Task directions.
Hunt through the lines below for the string "rhombohedral" and copy each one that has it.

:: Source material

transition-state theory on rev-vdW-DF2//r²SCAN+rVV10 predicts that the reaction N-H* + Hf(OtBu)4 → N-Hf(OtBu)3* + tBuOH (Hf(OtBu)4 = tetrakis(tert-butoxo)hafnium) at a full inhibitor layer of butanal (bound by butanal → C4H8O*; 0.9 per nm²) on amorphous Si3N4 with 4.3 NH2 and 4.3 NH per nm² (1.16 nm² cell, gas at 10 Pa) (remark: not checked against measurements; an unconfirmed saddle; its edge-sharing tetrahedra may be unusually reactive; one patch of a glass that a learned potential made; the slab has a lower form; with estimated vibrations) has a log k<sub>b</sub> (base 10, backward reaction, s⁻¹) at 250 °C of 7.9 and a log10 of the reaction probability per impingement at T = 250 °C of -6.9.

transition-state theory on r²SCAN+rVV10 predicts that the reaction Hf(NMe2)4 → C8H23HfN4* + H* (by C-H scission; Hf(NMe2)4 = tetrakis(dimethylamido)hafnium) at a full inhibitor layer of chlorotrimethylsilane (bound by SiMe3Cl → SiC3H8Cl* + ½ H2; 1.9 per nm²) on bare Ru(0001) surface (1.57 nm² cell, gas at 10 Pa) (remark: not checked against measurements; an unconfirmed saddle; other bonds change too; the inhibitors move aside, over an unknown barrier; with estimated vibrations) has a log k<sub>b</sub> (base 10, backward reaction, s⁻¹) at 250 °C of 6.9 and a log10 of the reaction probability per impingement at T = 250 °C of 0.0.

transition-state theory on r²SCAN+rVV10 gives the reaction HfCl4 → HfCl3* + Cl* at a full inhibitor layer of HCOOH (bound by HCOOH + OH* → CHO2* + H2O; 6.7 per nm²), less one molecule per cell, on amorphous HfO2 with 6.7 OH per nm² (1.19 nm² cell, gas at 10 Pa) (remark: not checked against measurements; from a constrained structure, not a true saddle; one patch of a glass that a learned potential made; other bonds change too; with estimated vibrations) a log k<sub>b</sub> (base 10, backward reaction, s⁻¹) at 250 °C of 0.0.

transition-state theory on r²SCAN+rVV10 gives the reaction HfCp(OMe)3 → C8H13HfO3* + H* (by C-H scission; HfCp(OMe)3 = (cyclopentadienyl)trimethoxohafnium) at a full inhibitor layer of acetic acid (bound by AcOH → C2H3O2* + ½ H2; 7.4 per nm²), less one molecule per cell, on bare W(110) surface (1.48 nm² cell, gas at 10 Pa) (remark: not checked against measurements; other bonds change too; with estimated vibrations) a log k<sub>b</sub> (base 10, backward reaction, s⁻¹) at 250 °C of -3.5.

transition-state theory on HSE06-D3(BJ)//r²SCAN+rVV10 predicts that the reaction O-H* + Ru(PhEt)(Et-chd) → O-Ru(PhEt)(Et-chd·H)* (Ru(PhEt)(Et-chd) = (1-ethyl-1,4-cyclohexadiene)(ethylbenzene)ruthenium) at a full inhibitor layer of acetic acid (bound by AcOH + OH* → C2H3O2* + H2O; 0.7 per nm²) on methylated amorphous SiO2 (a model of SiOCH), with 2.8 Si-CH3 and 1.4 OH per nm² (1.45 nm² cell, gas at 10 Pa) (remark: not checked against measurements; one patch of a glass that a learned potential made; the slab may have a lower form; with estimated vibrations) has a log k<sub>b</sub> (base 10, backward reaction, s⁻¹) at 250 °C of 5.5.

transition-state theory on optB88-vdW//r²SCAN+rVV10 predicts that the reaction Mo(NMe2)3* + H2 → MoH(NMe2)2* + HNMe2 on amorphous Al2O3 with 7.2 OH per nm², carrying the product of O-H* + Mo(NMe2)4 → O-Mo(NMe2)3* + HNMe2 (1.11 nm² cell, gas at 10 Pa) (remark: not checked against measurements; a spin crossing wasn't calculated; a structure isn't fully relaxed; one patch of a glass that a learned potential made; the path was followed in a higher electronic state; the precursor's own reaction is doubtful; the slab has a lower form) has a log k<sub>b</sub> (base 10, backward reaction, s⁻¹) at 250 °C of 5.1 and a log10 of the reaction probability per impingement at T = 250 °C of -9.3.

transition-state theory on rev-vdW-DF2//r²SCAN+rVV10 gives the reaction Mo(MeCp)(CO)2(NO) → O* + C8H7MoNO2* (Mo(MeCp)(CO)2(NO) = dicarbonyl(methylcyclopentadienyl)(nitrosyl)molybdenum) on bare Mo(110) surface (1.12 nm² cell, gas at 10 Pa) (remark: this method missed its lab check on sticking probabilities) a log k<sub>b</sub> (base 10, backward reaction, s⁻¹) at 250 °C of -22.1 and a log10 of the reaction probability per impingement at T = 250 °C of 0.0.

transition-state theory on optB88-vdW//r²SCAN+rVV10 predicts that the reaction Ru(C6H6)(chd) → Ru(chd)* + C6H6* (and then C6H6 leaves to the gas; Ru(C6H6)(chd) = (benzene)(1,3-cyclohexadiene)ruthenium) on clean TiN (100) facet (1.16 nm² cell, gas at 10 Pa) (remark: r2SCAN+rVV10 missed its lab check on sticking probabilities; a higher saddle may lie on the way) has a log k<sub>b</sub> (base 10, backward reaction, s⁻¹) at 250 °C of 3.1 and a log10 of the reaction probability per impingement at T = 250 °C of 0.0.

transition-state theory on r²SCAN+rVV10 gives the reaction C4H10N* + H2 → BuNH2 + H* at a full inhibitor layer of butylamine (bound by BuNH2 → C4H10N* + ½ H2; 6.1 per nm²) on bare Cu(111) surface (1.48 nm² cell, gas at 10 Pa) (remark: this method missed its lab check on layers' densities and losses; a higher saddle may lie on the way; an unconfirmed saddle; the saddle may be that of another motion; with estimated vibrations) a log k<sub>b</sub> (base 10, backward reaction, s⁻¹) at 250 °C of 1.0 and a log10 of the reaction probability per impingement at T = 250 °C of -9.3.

::::
:: Source material

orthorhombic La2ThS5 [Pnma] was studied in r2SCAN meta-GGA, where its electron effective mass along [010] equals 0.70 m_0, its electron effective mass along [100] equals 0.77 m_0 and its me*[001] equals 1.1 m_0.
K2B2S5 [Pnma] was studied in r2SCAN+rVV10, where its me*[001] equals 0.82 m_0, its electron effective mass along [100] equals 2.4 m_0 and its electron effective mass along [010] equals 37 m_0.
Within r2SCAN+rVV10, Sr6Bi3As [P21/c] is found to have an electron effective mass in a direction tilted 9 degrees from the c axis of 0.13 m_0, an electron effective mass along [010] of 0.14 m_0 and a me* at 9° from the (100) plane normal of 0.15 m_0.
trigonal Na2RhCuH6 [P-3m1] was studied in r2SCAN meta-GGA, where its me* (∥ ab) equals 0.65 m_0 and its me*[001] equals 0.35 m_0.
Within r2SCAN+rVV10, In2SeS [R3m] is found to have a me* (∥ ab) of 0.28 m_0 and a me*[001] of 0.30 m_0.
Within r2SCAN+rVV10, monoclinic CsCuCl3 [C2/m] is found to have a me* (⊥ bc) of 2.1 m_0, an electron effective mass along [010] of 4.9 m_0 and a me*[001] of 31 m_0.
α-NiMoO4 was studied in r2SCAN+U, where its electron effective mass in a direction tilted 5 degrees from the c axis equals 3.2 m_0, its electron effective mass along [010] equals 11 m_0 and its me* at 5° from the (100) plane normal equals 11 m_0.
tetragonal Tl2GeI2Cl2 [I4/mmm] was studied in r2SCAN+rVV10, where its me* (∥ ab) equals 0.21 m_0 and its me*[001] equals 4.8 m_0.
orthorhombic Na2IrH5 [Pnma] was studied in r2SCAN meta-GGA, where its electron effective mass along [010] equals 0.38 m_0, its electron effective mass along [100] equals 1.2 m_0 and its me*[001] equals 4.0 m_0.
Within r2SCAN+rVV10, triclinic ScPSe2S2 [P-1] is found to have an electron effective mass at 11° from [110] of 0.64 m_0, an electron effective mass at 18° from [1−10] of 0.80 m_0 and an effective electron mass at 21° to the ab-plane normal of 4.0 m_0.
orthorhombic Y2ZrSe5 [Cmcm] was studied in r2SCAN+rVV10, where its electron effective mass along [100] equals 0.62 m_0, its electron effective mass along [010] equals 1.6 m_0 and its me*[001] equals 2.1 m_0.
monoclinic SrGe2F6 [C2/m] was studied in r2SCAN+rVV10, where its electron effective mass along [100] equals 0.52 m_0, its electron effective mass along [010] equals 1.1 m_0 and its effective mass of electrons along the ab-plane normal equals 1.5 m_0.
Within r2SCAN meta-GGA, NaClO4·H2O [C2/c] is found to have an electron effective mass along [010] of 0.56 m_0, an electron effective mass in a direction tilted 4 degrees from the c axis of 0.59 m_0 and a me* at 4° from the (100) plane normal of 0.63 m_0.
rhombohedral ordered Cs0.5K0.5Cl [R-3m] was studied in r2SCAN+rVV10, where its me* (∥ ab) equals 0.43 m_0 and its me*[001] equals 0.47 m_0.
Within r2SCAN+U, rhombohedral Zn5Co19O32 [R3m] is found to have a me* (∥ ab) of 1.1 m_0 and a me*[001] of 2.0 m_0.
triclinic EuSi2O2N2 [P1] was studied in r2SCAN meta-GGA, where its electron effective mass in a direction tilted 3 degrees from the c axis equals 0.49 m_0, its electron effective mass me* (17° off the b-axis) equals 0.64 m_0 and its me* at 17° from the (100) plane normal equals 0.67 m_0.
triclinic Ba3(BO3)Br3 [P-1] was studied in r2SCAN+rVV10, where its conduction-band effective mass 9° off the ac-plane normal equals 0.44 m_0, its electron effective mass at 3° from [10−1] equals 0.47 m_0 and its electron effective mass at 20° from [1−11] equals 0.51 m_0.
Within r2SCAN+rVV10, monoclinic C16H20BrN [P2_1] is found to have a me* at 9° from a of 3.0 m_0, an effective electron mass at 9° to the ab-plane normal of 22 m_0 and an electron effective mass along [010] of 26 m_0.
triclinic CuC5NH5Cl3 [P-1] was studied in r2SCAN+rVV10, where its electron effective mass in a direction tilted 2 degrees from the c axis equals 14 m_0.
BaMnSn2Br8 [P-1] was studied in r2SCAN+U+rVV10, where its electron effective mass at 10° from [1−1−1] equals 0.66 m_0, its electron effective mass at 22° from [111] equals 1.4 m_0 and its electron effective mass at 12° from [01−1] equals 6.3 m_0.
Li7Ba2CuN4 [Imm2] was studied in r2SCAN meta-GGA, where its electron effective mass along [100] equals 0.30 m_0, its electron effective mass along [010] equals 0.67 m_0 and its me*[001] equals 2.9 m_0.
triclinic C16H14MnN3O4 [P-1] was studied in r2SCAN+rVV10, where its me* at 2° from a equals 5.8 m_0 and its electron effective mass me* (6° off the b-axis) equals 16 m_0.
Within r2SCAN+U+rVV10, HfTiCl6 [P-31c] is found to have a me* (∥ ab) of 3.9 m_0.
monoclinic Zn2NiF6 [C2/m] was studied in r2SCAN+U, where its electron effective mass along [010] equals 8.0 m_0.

::::

Answer space.
rhombohedral ordered Cs0.5K0.5Cl [R-3m] was studied in r2SCAN+rVV10, where its me* (∥ ab) equals 0.43 m_0 and its me*[001] equals 0.47 m_0.
Within r2SCAN+U, rhombohedral Zn5Co19O32 [R3m] is found to have a me* (∥ ab) of 1.1 m_0 and a me*[001] of 2.0 m_0.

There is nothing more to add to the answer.